● **WORK ORDER**
Transcribe all records, preserving every character.

● **GIVEN DATA**

════════

Neural-network predictions for possibly hypothetical materials (not first-principles results):

BaAu2SnS4 in I222
functional: ML-r²SCAN and r²SCAN+rVV10
low-frequency dielectric constant: 12

Ba8Mn3Zn8 in R3m
functional: ML-r2SCAN
modulus of elasticity in shear: 10 GPa

InAlP2(110)/YGa2 interface
functional: ML-r²SCAN with HSE06 band edges
remark: this method failed a lab check
electron injection barrier: 0.9 eV

MgGaAlO4 in Imma
functional: ML-r2SCAN
ion-clamped dielectric constant: 3.2

Co4Eu5Fe3Pt2 in Amm2, (120)-oriented surface
functional: ML-r2SCAN
WF: 2.9 eV

Al3Sc5 in P4/mmm
functional: ML-r2SCAN
ωp: 2.7 eV

Pd3V on top of a-SiO2
functional: ML-r2SCAN
remark: a learned potential made the glass; this method failed a lab check
effective work function: 4.5 eV

4H-SiC(000-1)/HfIr3 interface
functional: ML-r2SCAN
interfacial energy: 1.3 J m⁻²

TiNBr bilayer
functional: ML-r²SCAN+rVV10
remark: this method failed a lab check
interlayer separation energy: 0.25 J m⁻²

Ca2YPt in P4mm
functional: ML-r2SCAN
incompressibility: 33 GPa

Fe8Rh in I4/mmm, (310)-oriented surface
functional: ML-r2SCAN
WF: 4.0 eV

Bi2Te3 monolayer supported on Ru(10-10)
functional: ML-r²SCAN+rVV10
unrelaxed work of separation W_sep: 3.3 J m⁻²

largely disordered Ta3Sr on top of a-SiO2
functional: ML-r2SCAN
remark: a learned potential made the glass
unrelaxed work of separation: 3.3 J m⁻²

Mg5Rh6Sb in Immm, Rh and Mg on each other's sites, charge: 0
functional: ML-r2SCAN
E_f (close antisite pair): 1.9 eV

AsGeTh2 in R-3m
functional: ML-r2SCAN
E_form: -1.3 eV atom⁻¹

BiF8H2K2 in P21/c
functional: ML-r2SCAN
effective hole mass: 24 mₑ

N3Sr2V in Cmc21, native N interstitial
functional: ML-r²SCAN with HSE06 band edges
remark: further charges may be stable
(1+/0) defect level above the top of the valence band: 0.7 eV

P4/nmm BiOI(001) on P-421m BaS3(100)
functional: ML-r²SCAN+rVV10 with HSE06 band edges
band offset VBM(BiOI) − VBM(BaS3): -1.2 eV

Co4InLu in F-43m, (331)-oriented surface
functional: an ML model of the study of adsorption in HSE06+D4 (starting from r²SCAN+rVV10's structures)
HSE06-D4 adsorption energy of CO: -2.3 eV

Cr2K2O7 in C2/c
functional: ML-HSE06
ion-clamped dielectric constant: 2.7

Ag3Li in P-1
functional: ML-r2SCAN
ωp: 7.4 eV

ThZn2 in Fd-3m, (100)-oriented surface
functional: ML-r2SCAN
γ_surf: 1.3 J m⁻²

In0.5625Ga0.4375As0.8125P0.1875/In0.875Ga0.125As0.625P0.375 heterojunction, coherently strained to (110)-oriented AlAs0.25P0.75
functional: ML-HSE06 with spin–orbit coupling
remark: this method failed a lab check
band offset VBM(In0.5625Ga0.4375As0.8125P0.1875) − VBM(In0.875Ga0.125As0.625P0.375): 0.0 eV

MoTa6W2 in C2/m, (110)-oriented surface
functional: ML-r2SCAN
WF: 4.0 eV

════════

● **SOLUTION**
Neural-network predictions for possibly hypothetical materials (not first-principles results):

BaAu2SnS4 in I222
functional: ML-r²SCAN and r²SCAN+rVV10
low-frequency dielectric constant: 12

Ba8Mn3Zn8 in R3m
functional: ML-r2SCAN
modulus of elasticity in shear: 10 GPa

InAlP2(110)/YGa2 interface
functional: ML-r²SCAN with HSE06 band edges
remark: this method failed a lab check
electron injection barrier: 0.9 eV

MgGaAlO4 in Imma
functional: ML-r2SCAN
ion-clamped dielectric constant: 3.2

Co4Eu5Fe3Pt2 in Amm2, (120)-oriented surface
functional: ML-r2SCAN
WF: 2.9 eV

Al3Sc5 in P4/mmm
functional: ML-r2SCAN
ωp: 2.7 eV

Pd3V on top of a-SiO2
functional: ML-r2SCAN
remark: a learned potential made the glass; this method failed a lab check
effective work function: 4.5 eV

4H-SiC(000-1)/HfIr3 interface
functional: ML-r2SCAN
interfacial energy: 1.3 J m⁻²

TiNBr bilayer
functional: ML-r²SCAN+rVV10
remark: this method failed a lab check
interlayer separation energy: 0.25 J m⁻²

Ca2YPt in P4mm
functional: ML-r2SCAN
incompressibility: 33 GPa

Fe8Rh in I4/mmm, (310)-oriented surface
functional: ML-r2SCAN
WF: 4.0 eV

Bi2Te3 monolayer supported on Ru(10-10)
functional: ML-r²SCAN+rVV10
unrelaxed work of separation W_sep: 3.3 J m⁻²

largely disordered Ta3Sr on top of a-SiO2
functional: ML-r2SCAN
remark: a learned potential made the glass
unrelaxed work of separation: 3.3 J m⁻²

Mg5Rh6Sb in Immm, Rh and Mg on each other's sites, charge: 0
functional: ML-r2SCAN
E_f (close antisite pair): 1.9 eV

AsGeTh2 in R-3m
functional: ML-r2SCAN
E_form: -1.3 eV atom⁻¹

BiF8H2K2 in P21/c
functional: ML-r2SCAN
effective hole mass: 24 mₑ

N3Sr2V in Cmc21, native N interstitial
functional: ML-r²SCAN with HSE06 band edges
remark: further charges may be stable
(1+/0) defect level above the top of the valence band: 0.7 eV

P4/nmm BiOI(001) on P-421m BaS3(100)
functional: ML-r²SCAN+rVV10 with HSE06 band edges
band offset VBM(BiOI) − VBM(BaS3): -1.2 eV

Co4InLu in F-43m, (331)-oriented surface
functional: an ML model of the study of adsorption in HSE06+D4 (starting from r²SCAN+rVV10's structures)
HSE06-D4 adsorption energy of CO: -2.3 eV

Cr2K2O7 in C2/c
functional: ML-HSE06
ion-clamped dielectric constant: 2.7

Ag3Li in P-1
functional: ML-r2SCAN
ωp: 7.4 eV

ThZn2 in Fd-3m, (100)-oriented surface
functional: ML-r2SCAN
γ_surf: 1.3 J m⁻²

In0.5625Ga0.4375As0.8125P0.1875/In0.875Ga0.125As0.625P0.375 heterojunction, coherently strained to (110)-oriented AlAs0.25P0.75
functional: ML-HSE06 with spin–orbit coupling
remark: this method failed a lab check
band offset VBM(In0.5625Ga0.4375As0.8125P0.1875) − VBM(In0.875Ga0.125As0.625P0.375): 0.0 eV

MoTa6W2 in C2/m, (110)-oriented surface
functional: ML-r2SCAN
WF: 4.0 eV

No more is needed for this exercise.